• [What to work on]: Could you print exactly the lines of the listing below, starting at the line that has "Task: estimate the r²SCAN result for the" and ending at the line that has "Answer: isotropic Eliashberg", and only those lines?

• [Study material]:

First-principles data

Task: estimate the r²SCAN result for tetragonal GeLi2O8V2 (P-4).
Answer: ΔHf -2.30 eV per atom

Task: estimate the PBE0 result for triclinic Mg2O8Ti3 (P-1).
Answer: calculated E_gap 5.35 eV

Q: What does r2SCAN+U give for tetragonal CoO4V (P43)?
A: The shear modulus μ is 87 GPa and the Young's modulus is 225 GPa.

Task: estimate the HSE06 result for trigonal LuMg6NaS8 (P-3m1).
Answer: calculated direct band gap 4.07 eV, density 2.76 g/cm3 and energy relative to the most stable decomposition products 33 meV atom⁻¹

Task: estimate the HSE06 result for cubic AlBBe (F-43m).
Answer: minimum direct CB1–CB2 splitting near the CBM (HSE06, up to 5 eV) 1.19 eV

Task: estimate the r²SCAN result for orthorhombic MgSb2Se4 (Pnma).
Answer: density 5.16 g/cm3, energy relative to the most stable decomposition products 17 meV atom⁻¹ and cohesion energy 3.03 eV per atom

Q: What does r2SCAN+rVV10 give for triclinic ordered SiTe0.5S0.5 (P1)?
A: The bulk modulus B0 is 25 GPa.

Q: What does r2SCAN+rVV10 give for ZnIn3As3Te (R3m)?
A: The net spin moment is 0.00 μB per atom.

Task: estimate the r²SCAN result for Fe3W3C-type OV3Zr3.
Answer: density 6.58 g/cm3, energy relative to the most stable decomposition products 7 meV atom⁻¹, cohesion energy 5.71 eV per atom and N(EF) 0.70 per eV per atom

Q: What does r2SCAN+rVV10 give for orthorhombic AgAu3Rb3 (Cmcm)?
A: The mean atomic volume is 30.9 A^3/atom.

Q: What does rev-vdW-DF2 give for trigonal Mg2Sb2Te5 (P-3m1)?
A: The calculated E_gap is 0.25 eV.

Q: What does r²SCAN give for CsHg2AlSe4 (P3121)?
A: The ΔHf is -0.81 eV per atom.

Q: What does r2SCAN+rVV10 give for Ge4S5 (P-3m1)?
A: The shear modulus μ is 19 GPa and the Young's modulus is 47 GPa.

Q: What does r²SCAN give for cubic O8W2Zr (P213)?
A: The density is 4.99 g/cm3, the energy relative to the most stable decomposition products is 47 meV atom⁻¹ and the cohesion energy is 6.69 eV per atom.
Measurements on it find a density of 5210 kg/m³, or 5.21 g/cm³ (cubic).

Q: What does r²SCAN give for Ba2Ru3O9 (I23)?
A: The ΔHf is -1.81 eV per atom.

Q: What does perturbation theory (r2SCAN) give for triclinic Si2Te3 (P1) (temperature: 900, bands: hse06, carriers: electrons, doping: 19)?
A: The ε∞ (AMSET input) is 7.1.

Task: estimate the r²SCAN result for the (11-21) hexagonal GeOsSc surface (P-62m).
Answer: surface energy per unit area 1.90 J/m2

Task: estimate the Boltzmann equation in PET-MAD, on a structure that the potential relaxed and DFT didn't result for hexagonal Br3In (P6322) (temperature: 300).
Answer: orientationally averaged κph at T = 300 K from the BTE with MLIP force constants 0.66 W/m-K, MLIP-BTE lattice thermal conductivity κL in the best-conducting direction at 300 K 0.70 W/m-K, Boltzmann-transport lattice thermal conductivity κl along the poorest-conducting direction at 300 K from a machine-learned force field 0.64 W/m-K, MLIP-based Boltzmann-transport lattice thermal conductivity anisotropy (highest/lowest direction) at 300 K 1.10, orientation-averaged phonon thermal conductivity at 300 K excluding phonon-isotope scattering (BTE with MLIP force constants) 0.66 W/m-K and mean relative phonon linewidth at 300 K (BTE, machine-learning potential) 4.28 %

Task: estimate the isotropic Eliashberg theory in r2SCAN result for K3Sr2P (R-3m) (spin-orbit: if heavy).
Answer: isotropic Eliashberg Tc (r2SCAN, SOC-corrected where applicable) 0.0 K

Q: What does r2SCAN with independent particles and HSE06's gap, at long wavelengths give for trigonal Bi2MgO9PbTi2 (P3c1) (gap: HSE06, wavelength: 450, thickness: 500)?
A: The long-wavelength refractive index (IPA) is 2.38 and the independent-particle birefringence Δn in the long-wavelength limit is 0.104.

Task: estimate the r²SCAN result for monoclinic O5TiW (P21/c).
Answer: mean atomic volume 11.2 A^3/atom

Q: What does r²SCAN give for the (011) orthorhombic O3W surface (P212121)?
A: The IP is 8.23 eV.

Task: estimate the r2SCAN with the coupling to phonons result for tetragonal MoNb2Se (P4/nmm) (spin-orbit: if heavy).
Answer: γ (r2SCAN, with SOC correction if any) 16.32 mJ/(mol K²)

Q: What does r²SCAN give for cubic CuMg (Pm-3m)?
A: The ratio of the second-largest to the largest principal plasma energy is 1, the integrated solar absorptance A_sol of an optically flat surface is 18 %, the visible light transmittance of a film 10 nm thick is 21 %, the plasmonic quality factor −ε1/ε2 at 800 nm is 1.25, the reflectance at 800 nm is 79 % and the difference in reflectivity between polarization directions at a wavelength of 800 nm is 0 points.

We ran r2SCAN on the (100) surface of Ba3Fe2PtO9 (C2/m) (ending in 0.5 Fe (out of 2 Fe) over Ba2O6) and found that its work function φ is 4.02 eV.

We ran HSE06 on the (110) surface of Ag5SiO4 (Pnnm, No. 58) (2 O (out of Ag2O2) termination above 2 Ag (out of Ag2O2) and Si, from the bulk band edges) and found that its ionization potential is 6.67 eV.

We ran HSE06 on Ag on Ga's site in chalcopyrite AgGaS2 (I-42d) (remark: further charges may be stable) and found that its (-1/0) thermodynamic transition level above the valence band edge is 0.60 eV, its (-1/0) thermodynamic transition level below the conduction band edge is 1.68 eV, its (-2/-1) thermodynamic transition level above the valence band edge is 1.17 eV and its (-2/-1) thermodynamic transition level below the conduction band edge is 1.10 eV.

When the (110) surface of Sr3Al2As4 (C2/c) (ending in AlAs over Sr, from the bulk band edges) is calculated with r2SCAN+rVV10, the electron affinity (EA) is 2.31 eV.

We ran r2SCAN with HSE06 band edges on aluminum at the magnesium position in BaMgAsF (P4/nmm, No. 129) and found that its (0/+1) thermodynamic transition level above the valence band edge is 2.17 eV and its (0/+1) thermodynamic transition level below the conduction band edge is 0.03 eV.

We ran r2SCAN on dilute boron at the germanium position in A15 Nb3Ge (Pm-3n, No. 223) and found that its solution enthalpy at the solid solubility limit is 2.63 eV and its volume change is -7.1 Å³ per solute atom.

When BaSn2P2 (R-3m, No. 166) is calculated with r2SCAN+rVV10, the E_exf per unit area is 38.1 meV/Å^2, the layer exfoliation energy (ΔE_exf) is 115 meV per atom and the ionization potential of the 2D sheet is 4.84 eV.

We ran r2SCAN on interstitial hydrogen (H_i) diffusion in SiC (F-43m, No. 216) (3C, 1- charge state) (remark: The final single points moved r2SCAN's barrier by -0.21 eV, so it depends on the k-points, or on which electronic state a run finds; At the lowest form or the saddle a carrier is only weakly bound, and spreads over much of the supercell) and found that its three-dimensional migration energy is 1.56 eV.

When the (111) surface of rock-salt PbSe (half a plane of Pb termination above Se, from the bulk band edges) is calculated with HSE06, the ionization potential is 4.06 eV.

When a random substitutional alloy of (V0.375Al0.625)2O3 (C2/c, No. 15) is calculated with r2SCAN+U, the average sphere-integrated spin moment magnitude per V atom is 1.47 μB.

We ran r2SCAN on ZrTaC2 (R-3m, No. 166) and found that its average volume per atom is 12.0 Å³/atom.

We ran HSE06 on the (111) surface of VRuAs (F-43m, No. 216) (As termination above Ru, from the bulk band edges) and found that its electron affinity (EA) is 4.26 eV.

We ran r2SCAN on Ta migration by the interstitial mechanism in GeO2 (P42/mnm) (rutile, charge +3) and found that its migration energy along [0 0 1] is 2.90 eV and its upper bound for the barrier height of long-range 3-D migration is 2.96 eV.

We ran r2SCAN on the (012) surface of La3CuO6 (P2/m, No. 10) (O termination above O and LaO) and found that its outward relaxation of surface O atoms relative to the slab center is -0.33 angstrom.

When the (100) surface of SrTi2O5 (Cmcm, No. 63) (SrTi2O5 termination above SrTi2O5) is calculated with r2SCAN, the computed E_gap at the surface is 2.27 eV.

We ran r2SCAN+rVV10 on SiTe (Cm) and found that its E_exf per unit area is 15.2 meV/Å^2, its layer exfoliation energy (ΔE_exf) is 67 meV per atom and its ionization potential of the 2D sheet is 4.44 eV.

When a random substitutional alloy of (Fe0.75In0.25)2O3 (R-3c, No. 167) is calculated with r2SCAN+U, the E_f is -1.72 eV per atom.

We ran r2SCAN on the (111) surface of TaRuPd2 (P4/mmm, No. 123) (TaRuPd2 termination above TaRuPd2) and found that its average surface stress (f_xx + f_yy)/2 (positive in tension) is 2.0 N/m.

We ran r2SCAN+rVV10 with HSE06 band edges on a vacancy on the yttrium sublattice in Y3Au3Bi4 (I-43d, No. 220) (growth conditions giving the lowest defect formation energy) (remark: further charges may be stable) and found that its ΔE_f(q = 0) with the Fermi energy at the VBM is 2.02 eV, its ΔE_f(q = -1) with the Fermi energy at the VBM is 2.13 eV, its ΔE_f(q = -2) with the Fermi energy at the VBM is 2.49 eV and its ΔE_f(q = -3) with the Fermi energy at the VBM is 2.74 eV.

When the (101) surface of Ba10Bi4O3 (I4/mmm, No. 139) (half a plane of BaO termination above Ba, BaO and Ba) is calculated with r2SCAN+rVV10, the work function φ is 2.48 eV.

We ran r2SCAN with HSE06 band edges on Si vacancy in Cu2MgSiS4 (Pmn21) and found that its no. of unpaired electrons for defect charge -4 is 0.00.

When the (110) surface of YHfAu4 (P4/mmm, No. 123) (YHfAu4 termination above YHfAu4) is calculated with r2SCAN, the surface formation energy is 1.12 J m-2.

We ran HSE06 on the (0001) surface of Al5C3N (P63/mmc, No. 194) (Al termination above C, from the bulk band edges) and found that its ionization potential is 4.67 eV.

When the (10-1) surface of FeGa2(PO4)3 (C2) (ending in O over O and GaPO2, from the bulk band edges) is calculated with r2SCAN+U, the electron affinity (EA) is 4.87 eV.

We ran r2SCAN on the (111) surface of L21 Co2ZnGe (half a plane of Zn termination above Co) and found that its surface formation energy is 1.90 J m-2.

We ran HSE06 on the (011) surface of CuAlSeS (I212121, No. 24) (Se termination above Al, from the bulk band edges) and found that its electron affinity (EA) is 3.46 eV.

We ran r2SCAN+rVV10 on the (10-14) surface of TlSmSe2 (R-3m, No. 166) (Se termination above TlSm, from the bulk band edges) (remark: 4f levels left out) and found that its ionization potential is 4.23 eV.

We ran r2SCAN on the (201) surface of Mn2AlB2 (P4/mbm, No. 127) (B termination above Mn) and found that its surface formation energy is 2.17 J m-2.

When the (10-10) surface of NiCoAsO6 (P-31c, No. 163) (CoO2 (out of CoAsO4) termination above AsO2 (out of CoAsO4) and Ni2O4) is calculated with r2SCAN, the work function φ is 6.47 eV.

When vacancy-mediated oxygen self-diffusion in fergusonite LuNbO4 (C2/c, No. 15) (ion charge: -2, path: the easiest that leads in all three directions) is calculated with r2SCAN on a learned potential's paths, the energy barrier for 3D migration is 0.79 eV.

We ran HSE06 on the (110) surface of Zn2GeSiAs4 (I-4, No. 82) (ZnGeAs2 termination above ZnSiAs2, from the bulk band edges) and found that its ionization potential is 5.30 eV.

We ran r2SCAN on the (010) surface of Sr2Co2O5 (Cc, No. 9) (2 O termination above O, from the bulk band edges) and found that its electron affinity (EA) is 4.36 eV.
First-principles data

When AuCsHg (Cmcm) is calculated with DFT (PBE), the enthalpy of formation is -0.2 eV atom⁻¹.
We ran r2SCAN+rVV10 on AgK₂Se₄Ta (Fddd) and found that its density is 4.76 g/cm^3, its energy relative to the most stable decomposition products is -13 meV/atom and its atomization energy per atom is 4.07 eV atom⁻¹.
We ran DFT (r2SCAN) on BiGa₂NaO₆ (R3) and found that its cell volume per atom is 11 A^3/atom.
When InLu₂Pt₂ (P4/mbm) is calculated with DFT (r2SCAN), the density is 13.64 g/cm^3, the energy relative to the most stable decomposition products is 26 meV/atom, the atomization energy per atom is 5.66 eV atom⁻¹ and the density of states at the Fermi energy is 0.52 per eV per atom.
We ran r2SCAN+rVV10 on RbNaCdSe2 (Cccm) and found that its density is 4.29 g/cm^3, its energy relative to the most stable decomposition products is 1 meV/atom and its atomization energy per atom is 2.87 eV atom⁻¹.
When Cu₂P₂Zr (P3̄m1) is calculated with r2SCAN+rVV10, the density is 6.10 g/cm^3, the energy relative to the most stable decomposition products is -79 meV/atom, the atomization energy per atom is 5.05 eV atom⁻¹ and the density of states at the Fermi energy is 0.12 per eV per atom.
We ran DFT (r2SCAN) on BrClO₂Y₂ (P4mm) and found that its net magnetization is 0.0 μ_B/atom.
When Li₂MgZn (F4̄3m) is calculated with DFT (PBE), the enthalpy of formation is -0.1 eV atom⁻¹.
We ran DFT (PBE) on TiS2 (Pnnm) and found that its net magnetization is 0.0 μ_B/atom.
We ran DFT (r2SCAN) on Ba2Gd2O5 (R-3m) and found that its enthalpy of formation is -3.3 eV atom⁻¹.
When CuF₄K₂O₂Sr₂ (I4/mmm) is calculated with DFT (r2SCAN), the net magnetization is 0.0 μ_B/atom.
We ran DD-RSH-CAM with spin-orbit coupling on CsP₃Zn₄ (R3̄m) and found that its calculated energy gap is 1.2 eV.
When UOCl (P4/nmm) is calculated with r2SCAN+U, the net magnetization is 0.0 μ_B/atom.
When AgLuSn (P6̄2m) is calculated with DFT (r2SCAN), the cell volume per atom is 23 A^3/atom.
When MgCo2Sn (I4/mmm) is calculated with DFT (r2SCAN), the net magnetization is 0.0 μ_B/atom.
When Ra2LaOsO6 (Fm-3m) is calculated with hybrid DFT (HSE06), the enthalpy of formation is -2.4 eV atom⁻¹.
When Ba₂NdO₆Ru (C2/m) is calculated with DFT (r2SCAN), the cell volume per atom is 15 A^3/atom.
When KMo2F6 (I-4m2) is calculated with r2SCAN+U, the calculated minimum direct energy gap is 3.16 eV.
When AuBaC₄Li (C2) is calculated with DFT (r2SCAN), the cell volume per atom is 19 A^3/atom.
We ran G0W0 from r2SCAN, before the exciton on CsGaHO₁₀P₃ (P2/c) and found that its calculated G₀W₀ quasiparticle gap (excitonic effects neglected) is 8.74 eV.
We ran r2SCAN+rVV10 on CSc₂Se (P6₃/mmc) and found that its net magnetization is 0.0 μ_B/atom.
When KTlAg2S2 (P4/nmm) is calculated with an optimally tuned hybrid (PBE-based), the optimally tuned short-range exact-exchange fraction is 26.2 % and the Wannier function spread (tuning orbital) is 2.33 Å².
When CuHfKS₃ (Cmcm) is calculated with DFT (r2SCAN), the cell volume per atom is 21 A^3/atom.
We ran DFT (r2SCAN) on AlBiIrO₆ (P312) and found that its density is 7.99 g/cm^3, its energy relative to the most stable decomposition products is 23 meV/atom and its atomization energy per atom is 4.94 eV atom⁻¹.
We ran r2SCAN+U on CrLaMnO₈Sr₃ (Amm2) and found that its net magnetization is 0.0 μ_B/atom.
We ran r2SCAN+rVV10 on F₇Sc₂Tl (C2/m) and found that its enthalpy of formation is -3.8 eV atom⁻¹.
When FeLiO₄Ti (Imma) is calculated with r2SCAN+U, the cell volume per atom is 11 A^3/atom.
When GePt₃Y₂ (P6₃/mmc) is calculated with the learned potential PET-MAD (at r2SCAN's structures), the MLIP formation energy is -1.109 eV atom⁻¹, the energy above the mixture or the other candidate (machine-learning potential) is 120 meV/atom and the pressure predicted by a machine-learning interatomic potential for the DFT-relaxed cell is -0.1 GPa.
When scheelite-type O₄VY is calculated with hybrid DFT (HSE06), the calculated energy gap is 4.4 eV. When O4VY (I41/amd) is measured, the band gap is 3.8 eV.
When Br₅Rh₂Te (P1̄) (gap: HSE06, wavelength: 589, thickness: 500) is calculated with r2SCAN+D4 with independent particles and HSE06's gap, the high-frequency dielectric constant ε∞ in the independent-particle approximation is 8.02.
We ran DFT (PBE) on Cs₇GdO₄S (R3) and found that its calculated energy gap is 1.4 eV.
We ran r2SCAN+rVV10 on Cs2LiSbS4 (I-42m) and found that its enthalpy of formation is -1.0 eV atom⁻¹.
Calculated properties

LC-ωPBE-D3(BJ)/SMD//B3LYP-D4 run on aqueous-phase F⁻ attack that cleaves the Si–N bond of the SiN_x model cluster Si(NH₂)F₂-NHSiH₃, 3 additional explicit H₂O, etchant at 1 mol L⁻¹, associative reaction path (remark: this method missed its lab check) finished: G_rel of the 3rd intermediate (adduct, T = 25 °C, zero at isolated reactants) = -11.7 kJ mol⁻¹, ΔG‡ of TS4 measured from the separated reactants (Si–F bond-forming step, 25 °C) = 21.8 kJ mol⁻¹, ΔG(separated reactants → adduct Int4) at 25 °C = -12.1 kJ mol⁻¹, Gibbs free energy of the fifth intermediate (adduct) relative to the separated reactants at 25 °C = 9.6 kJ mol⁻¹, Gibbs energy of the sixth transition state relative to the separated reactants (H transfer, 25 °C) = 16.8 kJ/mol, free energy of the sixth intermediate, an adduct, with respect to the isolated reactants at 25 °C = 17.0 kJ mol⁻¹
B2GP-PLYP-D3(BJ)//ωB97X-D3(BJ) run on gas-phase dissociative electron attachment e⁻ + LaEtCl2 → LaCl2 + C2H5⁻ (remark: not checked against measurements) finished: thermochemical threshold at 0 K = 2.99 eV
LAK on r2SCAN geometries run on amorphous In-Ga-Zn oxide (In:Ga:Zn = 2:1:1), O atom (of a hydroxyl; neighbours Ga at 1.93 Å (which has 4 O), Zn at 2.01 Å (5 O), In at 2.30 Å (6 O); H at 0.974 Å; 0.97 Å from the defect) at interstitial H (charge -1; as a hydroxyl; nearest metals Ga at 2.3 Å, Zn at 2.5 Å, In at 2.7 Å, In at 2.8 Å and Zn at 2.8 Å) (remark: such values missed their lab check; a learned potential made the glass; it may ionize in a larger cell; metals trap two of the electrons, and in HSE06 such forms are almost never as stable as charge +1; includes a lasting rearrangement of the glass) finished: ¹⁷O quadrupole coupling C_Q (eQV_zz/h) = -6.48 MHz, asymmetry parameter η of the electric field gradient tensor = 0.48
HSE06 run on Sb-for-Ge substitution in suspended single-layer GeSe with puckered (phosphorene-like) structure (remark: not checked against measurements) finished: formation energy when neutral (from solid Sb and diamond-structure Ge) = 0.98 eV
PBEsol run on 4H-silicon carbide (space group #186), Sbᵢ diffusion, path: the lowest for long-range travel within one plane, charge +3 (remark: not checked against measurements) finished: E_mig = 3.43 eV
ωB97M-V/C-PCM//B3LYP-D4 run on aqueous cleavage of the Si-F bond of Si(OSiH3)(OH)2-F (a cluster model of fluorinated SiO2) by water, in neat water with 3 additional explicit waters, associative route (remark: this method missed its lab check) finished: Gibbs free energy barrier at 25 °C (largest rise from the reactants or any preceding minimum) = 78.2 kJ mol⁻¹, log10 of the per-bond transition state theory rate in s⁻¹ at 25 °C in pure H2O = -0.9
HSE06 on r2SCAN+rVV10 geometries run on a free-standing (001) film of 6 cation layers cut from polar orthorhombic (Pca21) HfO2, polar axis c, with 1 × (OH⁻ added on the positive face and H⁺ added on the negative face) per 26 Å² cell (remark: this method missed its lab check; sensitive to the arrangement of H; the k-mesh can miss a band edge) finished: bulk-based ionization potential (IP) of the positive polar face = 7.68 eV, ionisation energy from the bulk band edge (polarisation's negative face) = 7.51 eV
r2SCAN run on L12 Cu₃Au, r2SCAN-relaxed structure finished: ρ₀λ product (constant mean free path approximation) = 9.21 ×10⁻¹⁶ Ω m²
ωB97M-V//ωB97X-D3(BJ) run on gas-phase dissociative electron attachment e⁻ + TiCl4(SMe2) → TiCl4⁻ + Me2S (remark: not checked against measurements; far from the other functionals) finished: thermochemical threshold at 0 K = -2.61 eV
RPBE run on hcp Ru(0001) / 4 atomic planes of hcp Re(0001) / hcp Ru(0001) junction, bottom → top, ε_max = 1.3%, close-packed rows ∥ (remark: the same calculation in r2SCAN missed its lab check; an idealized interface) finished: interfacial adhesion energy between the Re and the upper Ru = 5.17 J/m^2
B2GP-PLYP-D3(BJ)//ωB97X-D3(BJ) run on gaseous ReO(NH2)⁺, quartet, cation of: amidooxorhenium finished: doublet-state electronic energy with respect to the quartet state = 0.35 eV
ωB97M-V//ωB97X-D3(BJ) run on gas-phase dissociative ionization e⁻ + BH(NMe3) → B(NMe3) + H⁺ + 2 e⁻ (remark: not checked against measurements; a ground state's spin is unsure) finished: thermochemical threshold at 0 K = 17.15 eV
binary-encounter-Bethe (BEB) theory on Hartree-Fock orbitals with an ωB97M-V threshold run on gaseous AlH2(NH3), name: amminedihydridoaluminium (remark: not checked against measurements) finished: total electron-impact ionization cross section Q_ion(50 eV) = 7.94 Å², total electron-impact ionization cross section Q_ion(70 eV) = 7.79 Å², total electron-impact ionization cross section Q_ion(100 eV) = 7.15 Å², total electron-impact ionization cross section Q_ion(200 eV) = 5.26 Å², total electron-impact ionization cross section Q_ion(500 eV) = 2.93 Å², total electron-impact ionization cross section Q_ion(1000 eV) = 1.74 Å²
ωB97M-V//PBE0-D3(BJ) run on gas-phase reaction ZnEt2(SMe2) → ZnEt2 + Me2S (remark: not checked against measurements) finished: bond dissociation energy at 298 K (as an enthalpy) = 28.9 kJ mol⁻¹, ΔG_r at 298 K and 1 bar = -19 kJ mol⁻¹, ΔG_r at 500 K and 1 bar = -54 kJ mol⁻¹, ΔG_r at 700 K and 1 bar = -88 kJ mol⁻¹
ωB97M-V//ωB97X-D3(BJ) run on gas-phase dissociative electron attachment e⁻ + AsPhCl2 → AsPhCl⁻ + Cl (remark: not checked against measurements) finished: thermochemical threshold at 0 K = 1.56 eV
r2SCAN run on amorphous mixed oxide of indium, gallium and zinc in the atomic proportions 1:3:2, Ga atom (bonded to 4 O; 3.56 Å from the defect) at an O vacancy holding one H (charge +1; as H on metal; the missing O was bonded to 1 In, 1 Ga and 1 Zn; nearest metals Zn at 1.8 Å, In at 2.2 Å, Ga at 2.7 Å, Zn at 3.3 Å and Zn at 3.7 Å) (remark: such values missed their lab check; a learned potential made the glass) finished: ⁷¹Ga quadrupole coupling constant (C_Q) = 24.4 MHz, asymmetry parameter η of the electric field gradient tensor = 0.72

• [Result of the exercise]:
Task: estimate the r²SCAN result for the (11-21) hexagonal GeOsSc surface (P-62m).
Answer: surface energy per unit area 1.90 J/m2

Task: estimate the Boltzmann equation in PET-MAD, on a structure that the potential relaxed and DFT didn't result for hexagonal Br3In (P6322) (temperature: 300).
Answer: orientationally averaged κph at T = 300 K from the BTE with MLIP force constants 0.66 W/m-K, MLIP-BTE lattice thermal conductivity κL in the best-conducting direction at 300 K 0.70 W/m-K, Boltzmann-transport lattice thermal conductivity κl along the poorest-conducting direction at 300 K from a machine-learned force field 0.64 W/m-K, MLIP-based Boltzmann-transport lattice thermal conductivity anisotropy (highest/lowest direction) at 300 K 1.10, orientation-averaged phonon thermal conductivity at 300 K excluding phonon-isotope scattering (BTE with MLIP force constants) 0.66 W/m-K and mean relative phonon linewidth at 300 K (BTE, machine-learning potential) 4.28 %

Task: estimate the isotropic Eliashberg theory in r2SCAN result for K3Sr2P (R-3m) (spin-orbit: if heavy).
Answer: isotropic Eliashberg Tc (r2SCAN, SOC-corrected where applicable) 0.0 K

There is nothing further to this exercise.